Exercise aim — Lines below starting with the line with "O vacancy in ScAlO3" and going on through the line with "Within r2SCAN+rVV10 with HSE06 band edges, Nb" must be output exactly; the rest of the records must be left out.

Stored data
+===+
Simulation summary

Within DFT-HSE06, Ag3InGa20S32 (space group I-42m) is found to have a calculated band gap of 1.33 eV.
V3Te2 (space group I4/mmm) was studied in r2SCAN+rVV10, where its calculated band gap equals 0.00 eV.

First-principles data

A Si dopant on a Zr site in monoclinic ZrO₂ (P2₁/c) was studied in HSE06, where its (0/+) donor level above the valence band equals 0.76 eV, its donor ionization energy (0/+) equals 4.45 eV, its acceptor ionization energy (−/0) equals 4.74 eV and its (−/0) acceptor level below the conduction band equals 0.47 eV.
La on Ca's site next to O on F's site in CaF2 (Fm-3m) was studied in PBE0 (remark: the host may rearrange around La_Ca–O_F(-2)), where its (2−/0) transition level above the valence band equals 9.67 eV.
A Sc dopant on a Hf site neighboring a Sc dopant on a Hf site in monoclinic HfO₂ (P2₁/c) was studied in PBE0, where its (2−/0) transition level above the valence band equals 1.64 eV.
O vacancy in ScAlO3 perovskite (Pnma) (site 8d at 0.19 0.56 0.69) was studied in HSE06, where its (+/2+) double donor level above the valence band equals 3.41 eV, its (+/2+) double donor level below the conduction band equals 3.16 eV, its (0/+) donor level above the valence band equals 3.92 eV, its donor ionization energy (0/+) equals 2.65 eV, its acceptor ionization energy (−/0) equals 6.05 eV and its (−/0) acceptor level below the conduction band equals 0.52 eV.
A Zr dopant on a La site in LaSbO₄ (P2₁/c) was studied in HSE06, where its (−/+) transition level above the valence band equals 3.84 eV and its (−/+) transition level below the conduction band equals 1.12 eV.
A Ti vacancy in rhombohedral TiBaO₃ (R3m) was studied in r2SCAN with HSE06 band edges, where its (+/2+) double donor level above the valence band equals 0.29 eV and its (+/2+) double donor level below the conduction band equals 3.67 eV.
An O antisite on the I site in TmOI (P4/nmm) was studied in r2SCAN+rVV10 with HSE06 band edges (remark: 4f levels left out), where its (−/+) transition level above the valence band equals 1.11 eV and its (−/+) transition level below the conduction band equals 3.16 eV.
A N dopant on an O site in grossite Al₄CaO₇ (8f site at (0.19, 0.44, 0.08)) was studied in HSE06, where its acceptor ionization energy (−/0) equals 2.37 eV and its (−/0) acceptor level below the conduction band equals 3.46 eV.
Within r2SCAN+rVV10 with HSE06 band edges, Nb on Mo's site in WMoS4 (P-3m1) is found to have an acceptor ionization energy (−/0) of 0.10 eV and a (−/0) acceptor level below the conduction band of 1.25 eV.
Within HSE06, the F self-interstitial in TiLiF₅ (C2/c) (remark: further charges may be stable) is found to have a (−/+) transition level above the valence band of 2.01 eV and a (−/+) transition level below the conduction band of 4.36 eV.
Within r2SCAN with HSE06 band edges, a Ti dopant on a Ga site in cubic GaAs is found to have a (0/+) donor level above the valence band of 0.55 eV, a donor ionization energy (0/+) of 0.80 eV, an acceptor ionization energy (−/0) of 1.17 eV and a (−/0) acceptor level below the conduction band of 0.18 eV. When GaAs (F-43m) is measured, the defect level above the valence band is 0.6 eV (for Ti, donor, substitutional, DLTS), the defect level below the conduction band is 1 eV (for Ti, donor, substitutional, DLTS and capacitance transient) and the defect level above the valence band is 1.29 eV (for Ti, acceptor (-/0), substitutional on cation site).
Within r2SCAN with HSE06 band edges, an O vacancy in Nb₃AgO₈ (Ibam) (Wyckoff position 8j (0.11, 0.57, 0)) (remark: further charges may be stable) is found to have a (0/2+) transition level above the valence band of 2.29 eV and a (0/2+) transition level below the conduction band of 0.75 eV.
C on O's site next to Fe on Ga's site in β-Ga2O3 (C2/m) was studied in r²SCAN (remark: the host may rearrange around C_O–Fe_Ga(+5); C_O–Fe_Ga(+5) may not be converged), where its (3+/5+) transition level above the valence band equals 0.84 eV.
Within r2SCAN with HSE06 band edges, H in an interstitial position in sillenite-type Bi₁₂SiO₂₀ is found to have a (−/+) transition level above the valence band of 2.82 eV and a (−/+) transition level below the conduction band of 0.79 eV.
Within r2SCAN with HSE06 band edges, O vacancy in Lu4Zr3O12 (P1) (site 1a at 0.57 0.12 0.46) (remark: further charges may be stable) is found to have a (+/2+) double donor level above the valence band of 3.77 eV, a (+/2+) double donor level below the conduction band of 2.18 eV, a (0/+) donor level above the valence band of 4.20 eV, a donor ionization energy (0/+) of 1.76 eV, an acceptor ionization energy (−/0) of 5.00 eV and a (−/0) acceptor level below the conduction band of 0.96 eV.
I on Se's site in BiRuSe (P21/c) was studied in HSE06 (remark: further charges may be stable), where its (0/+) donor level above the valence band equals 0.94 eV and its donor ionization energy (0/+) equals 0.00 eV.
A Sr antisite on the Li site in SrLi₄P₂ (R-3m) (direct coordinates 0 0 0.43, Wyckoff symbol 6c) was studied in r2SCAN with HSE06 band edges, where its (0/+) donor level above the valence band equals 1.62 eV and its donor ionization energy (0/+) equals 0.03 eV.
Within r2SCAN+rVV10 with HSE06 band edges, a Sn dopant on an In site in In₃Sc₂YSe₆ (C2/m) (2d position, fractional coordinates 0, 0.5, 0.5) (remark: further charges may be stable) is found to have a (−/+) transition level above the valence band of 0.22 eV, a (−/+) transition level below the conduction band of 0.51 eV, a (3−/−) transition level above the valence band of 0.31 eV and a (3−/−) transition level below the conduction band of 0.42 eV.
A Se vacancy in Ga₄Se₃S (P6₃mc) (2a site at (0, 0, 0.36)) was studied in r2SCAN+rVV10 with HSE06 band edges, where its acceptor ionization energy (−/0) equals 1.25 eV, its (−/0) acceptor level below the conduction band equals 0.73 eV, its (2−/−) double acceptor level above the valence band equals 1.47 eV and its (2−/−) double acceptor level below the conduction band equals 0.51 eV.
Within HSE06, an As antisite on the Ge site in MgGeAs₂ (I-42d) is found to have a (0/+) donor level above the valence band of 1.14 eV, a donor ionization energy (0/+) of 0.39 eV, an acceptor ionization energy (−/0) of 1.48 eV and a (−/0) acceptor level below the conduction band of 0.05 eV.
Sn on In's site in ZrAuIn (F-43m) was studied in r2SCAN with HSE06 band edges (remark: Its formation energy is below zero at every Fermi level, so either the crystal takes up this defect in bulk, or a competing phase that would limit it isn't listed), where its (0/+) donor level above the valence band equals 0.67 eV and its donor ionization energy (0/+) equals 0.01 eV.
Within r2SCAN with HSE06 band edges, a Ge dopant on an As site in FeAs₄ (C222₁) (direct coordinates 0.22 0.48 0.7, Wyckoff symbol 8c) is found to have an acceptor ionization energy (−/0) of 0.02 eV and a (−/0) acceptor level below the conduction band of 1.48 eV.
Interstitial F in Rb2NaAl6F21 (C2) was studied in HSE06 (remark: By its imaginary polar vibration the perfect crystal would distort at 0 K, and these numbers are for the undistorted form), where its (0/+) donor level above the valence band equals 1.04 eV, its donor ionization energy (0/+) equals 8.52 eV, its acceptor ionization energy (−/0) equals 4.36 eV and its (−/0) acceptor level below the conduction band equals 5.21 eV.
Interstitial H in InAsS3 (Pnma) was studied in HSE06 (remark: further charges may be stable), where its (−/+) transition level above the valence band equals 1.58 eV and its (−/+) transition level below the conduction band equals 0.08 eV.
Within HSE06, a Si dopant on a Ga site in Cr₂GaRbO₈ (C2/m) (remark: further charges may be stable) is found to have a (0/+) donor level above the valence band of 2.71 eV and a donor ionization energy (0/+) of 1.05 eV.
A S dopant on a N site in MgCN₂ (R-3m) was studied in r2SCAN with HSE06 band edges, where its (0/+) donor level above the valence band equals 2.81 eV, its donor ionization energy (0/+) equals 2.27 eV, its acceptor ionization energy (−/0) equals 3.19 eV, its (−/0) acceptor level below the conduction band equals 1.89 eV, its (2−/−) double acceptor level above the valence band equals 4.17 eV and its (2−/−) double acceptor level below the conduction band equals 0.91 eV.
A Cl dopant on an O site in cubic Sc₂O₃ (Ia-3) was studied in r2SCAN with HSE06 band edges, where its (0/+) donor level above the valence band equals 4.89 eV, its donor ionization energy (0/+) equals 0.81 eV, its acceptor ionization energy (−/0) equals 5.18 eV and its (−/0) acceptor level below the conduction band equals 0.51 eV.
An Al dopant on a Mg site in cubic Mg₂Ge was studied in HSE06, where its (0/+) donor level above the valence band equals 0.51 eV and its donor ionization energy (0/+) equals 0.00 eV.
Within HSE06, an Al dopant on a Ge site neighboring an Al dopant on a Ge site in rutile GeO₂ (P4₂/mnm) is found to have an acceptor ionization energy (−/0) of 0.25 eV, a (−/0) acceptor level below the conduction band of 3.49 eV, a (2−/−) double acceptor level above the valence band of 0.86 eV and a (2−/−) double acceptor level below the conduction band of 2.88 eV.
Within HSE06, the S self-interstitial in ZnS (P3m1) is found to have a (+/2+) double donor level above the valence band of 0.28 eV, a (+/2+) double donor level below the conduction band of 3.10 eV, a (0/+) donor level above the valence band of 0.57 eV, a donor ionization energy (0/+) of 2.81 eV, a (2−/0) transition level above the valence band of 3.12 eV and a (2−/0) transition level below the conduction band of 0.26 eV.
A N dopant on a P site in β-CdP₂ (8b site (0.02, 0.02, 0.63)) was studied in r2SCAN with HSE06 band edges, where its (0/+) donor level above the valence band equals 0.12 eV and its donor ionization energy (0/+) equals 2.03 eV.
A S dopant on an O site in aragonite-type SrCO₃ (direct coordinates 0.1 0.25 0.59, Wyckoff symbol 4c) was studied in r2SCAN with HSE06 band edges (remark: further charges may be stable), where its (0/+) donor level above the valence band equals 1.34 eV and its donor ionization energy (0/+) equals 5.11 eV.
+===+
Your solution —
O vacancy in ScAlO3 perovskite (Pnma) (site 8d at 0.19 0.56 0.69) was studied in HSE06, where its (+/2+) double donor level above the valence band equals 3.41 eV, its (+/2+) double donor level below the conduction band equals 3.16 eV, its (0/+) donor level above the valence band equals 3.92 eV, its donor ionization energy (0/+) equals 2.65 eV, its acceptor ionization energy (−/0) equals 6.05 eV and its (−/0) acceptor level below the conduction band equals 0.52 eV.
A Zr dopant on a La site in LaSbO₄ (P2₁/c) was studied in HSE06, where its (−/+) transition level above the valence band equals 3.84 eV and its (−/+) transition level below the conduction band equals 1.12 eV.
A Ti vacancy in rhombohedral TiBaO₃ (R3m) was studied in r2SCAN with HSE06 band edges, where its (+/2+) double donor level above the valence band equals 0.29 eV and its (+/2+) double donor level below the conduction band equals 3.67 eV.
An O antisite on the I site in TmOI (P4/nmm) was studied in r2SCAN+rVV10 with HSE06 band edges (remark: 4f levels left out), where its (−/+) transition level above the valence band equals 1.11 eV and its (−/+) transition level below the conduction band equals 3.16 eV.
A N dopant on an O site in grossite Al₄CaO₇ (8f site at (0.19, 0.44, 0.08)) was studied in HSE06, where its acceptor ionization energy (−/0) equals 2.37 eV and its (−/0) acceptor level below the conduction band equals 3.46 eV.
Within r2SCAN+rVV10 with HSE06 band edges, Nb on Mo's site in WMoS4 (P-3m1) is found to have an acceptor ionization energy (−/0) of 0.10 eV and a (−/0) acceptor level below the conduction band of 1.25 eV.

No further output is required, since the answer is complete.